WORK TO BE COMPLETED: Your response should be every line of the data, written out exactly.

BEGIN EXERCISE DATA

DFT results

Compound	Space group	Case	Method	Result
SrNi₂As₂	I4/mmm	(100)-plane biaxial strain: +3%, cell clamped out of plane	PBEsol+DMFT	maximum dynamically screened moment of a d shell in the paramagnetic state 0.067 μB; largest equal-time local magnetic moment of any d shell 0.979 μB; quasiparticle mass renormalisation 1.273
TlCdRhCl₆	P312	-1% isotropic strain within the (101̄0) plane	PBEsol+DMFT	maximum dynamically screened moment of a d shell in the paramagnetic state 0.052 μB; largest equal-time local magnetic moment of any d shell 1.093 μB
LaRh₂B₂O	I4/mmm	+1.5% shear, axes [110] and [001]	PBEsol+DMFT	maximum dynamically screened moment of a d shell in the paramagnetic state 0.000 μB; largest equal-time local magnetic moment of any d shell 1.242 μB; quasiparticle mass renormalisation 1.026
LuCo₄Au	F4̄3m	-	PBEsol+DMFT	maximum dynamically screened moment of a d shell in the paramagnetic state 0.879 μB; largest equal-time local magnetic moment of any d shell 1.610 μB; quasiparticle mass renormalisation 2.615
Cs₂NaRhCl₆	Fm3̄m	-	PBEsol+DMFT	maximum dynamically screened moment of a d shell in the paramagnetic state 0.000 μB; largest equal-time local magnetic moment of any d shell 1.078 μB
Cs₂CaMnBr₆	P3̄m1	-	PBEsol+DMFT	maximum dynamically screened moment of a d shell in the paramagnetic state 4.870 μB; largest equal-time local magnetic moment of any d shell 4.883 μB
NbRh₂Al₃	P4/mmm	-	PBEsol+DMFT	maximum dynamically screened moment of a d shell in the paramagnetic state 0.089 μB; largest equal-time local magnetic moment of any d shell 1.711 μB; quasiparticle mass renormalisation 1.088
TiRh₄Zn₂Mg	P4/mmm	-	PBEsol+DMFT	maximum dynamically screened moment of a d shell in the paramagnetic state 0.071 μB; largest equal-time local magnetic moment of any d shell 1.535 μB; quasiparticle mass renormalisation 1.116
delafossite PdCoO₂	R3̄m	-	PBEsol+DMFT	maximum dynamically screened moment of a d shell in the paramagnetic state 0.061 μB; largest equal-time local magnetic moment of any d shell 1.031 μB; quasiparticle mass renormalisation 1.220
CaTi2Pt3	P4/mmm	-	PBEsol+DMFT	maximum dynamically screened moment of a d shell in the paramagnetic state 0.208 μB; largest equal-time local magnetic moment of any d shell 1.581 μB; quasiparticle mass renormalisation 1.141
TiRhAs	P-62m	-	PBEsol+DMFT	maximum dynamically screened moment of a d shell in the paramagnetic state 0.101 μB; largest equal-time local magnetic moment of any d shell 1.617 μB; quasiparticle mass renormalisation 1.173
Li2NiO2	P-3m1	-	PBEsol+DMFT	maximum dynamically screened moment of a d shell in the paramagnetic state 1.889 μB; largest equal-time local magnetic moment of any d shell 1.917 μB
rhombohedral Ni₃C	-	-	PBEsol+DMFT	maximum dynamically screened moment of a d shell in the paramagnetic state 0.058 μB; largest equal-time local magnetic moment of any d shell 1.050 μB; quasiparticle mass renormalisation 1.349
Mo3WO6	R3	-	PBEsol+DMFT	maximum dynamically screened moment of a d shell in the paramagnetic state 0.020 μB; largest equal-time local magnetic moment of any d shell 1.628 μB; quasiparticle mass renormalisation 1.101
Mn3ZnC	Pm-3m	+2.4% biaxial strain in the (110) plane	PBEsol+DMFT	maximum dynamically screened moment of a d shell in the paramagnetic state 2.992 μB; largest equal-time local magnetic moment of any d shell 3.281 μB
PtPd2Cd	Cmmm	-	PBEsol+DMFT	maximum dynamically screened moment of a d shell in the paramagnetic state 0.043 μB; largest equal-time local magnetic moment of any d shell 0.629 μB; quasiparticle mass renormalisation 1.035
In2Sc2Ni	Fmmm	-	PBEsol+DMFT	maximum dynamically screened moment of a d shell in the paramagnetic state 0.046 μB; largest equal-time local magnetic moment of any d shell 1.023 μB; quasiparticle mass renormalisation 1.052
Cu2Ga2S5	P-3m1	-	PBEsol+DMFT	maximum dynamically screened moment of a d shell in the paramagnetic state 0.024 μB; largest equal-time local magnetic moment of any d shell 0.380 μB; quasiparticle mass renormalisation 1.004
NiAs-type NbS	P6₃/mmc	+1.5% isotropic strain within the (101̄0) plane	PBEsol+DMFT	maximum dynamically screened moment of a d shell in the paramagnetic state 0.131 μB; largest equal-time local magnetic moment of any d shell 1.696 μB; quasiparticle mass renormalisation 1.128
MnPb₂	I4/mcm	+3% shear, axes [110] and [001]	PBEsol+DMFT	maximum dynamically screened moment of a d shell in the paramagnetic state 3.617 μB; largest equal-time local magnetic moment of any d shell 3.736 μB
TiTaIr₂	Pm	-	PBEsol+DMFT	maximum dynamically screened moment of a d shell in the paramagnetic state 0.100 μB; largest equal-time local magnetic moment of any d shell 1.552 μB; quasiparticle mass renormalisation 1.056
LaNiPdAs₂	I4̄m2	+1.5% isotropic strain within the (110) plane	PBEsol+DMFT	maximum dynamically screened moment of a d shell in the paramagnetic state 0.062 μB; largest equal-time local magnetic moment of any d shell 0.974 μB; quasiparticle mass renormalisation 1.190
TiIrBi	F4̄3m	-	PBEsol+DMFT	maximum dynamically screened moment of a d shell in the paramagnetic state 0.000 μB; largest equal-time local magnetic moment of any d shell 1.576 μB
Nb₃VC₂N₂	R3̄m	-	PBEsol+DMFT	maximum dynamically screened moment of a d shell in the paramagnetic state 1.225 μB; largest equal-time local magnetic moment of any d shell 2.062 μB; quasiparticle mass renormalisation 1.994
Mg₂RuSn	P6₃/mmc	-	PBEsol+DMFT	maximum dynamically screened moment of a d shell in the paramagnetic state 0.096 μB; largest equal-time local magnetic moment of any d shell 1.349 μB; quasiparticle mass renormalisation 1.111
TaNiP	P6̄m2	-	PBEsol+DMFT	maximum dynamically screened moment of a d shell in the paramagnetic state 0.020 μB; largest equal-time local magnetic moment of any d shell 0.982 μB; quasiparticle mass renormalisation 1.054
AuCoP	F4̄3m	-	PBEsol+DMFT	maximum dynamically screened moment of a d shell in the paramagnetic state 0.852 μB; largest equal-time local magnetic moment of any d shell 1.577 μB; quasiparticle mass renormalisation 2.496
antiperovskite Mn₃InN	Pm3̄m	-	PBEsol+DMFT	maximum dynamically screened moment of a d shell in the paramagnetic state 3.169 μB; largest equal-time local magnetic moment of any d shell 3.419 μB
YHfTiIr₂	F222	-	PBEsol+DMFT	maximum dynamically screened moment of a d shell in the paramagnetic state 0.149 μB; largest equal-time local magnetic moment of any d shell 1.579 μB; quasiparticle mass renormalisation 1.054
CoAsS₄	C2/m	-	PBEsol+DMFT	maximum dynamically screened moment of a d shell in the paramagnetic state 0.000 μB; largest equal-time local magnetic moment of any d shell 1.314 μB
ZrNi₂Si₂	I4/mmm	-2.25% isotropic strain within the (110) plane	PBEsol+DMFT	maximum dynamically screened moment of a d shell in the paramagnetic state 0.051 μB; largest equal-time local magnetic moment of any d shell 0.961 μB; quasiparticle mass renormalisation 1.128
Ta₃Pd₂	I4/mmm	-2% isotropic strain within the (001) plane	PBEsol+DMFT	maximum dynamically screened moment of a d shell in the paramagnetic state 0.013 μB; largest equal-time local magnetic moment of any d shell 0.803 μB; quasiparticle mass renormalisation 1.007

END EXERCISE DATA

YOUR SOLUTION:
DFT results

Compound	Space group	Case	Method	Result
SrNi₂As₂	I4/mmm	(100)-plane biaxial strain: +3%, cell clamped out of plane	PBEsol+DMFT	maximum dynamically screened moment of a d shell in the paramagnetic state 0.067 μB; largest equal-time local magnetic moment of any d shell 0.979 μB; quasiparticle mass renormalisation 1.273
TlCdRhCl₆	P312	-1% isotropic strain within the (101̄0) plane	PBEsol+DMFT	maximum dynamically screened moment of a d shell in the paramagnetic state 0.052 μB; largest equal-time local magnetic moment of any d shell 1.093 μB
LaRh₂B₂O	I4/mmm	+1.5% shear, axes [110] and [001]	PBEsol+DMFT	maximum dynamically screened moment of a d shell in the paramagnetic state 0.000 μB; largest equal-time local magnetic moment of any d shell 1.242 μB; quasiparticle mass renormalisation 1.026
LuCo₄Au	F4̄3m	-	PBEsol+DMFT	maximum dynamically screened moment of a d shell in the paramagnetic state 0.879 μB; largest equal-time local magnetic moment of any d shell 1.610 μB; quasiparticle mass renormalisation 2.615
Cs₂NaRhCl₆	Fm3̄m	-	PBEsol+DMFT	maximum dynamically screened moment of a d shell in the paramagnetic state 0.000 μB; largest equal-time local magnetic moment of any d shell 1.078 μB
Cs₂CaMnBr₆	P3̄m1	-	PBEsol+DMFT	maximum dynamically screened moment of a d shell in the paramagnetic state 4.870 μB; largest equal-time local magnetic moment of any d shell 4.883 μB
NbRh₂Al₃	P4/mmm	-	PBEsol+DMFT	maximum dynamically screened moment of a d shell in the paramagnetic state 0.089 μB; largest equal-time local magnetic moment of any d shell 1.711 μB; quasiparticle mass renormalisation 1.088
TiRh₄Zn₂Mg	P4/mmm	-	PBEsol+DMFT	maximum dynamically screened moment of a d shell in the paramagnetic state 0.071 μB; largest equal-time local magnetic moment of any d shell 1.535 μB; quasiparticle mass renormalisation 1.116
delafossite PdCoO₂	R3̄m	-	PBEsol+DMFT	maximum dynamically screened moment of a d shell in the paramagnetic state 0.061 μB; largest equal-time local magnetic moment of any d shell 1.031 μB; quasiparticle mass renormalisation 1.220
CaTi2Pt3	P4/mmm	-	PBEsol+DMFT	maximum dynamically screened moment of a d shell in the paramagnetic state 0.208 μB; largest equal-time local magnetic moment of any d shell 1.581 μB; quasiparticle mass renormalisation 1.141
TiRhAs	P-62m	-	PBEsol+DMFT	maximum dynamically screened moment of a d shell in the paramagnetic state 0.101 μB; largest equal-time local magnetic moment of any d shell 1.617 μB; quasiparticle mass renormalisation 1.173
Li2NiO2	P-3m1	-	PBEsol+DMFT	maximum dynamically screened moment of a d shell in the paramagnetic state 1.889 μB; largest equal-time local magnetic moment of any d shell 1.917 μB
rhombohedral Ni₃C	-	-	PBEsol+DMFT	maximum dynamically screened moment of a d shell in the paramagnetic state 0.058 μB; largest equal-time local magnetic moment of any d shell 1.050 μB; quasiparticle mass renormalisation 1.349
Mo3WO6	R3	-	PBEsol+DMFT	maximum dynamically screened moment of a d shell in the paramagnetic state 0.020 μB; largest equal-time local magnetic moment of any d shell 1.628 μB; quasiparticle mass renormalisation 1.101
Mn3ZnC	Pm-3m	+2.4% biaxial strain in the (110) plane	PBEsol+DMFT	maximum dynamically screened moment of a d shell in the paramagnetic state 2.992 μB; largest equal-time local magnetic moment of any d shell 3.281 μB
PtPd2Cd	Cmmm	-	PBEsol+DMFT	maximum dynamically screened moment of a d shell in the paramagnetic state 0.043 μB; largest equal-time local magnetic moment of any d shell 0.629 μB; quasiparticle mass renormalisation 1.035
In2Sc2Ni	Fmmm	-	PBEsol+DMFT	maximum dynamically screened moment of a d shell in the paramagnetic state 0.046 μB; largest equal-time local magnetic moment of any d shell 1.023 μB; quasiparticle mass renormalisation 1.052
Cu2Ga2S5	P-3m1	-	PBEsol+DMFT	maximum dynamically screened moment of a d shell in the paramagnetic state 0.024 μB; largest equal-time local magnetic moment of any d shell 0.380 μB; quasiparticle mass renormalisation 1.004
NiAs-type NbS	P6₃/mmc	+1.5% isotropic strain within the (101̄0) plane	PBEsol+DMFT	maximum dynamically screened moment of a d shell in the paramagnetic state 0.131 μB; largest equal-time local magnetic moment of any d shell 1.696 μB; quasiparticle mass renormalisation 1.128
MnPb₂	I4/mcm	+3% shear, axes [110] and [001]	PBEsol+DMFT	maximum dynamically screened moment of a d shell in the paramagnetic state 3.617 μB; largest equal-time local magnetic moment of any d shell 3.736 μB
TiTaIr₂	Pm	-	PBEsol+DMFT	maximum dynamically screened moment of a d shell in the paramagnetic state 0.100 μB; largest equal-time local magnetic moment of any d shell 1.552 μB; quasiparticle mass renormalisation 1.056
LaNiPdAs₂	I4̄m2	+1.5% isotropic strain within the (110) plane	PBEsol+DMFT	maximum dynamically screened moment of a d shell in the paramagnetic state 0.062 μB; largest equal-time local magnetic moment of any d shell 0.974 μB; quasiparticle mass renormalisation 1.190
TiIrBi	F4̄3m	-	PBEsol+DMFT	maximum dynamically screened moment of a d shell in the paramagnetic state 0.000 μB; largest equal-time local magnetic moment of any d shell 1.576 μB
Nb₃VC₂N₂	R3̄m	-	PBEsol+DMFT	maximum dynamically screened moment of a d shell in the paramagnetic state 1.225 μB; largest equal-time local magnetic moment of any d shell 2.062 μB; quasiparticle mass renormalisation 1.994
Mg₂RuSn	P6₃/mmc	-	PBEsol+DMFT	maximum dynamically screened moment of a d shell in the paramagnetic state 0.096 μB; largest equal-time local magnetic moment of any d shell 1.349 μB; quasiparticle mass renormalisation 1.111
TaNiP	P6̄m2	-	PBEsol+DMFT	maximum dynamically screened moment of a d shell in the paramagnetic state 0.020 μB; largest equal-time local magnetic moment of any d shell 0.982 μB; quasiparticle mass renormalisation 1.054
AuCoP	F4̄3m	-	PBEsol+DMFT	maximum dynamically screened moment of a d shell in the paramagnetic state 0.852 μB; largest equal-time local magnetic moment of any d shell 1.577 μB; quasiparticle mass renormalisation 2.496
antiperovskite Mn₃InN	Pm3̄m	-	PBEsol+DMFT	maximum dynamically screened moment of a d shell in the paramagnetic state 3.169 μB; largest equal-time local magnetic moment of any d shell 3.419 μB
YHfTiIr₂	F222	-	PBEsol+DMFT	maximum dynamically screened moment of a d shell in the paramagnetic state 0.149 μB; largest equal-time local magnetic moment of any d shell 1.579 μB; quasiparticle mass renormalisation 1.054
CoAsS₄	C2/m	-	PBEsol+DMFT	maximum dynamically screened moment of a d shell in the paramagnetic state 0.000 μB; largest equal-time local magnetic moment of any d shell 1.314 μB
ZrNi₂Si₂	I4/mmm	-2.25% isotropic strain within the (110) plane	PBEsol+DMFT	maximum dynamically screened moment of a d shell in the paramagnetic state 0.051 μB; largest equal-time local magnetic moment of any d shell 0.961 μB; quasiparticle mass renormalisation 1.128
Ta₃Pd₂	I4/mmm	-2% isotropic strain within the (001) plane	PBEsol+DMFT	maximum dynamically screened moment of a d shell in the paramagnetic state 0.013 μB; largest equal-time local magnetic moment of any d shell 0.803 μB; quasiparticle mass renormalisation 1.007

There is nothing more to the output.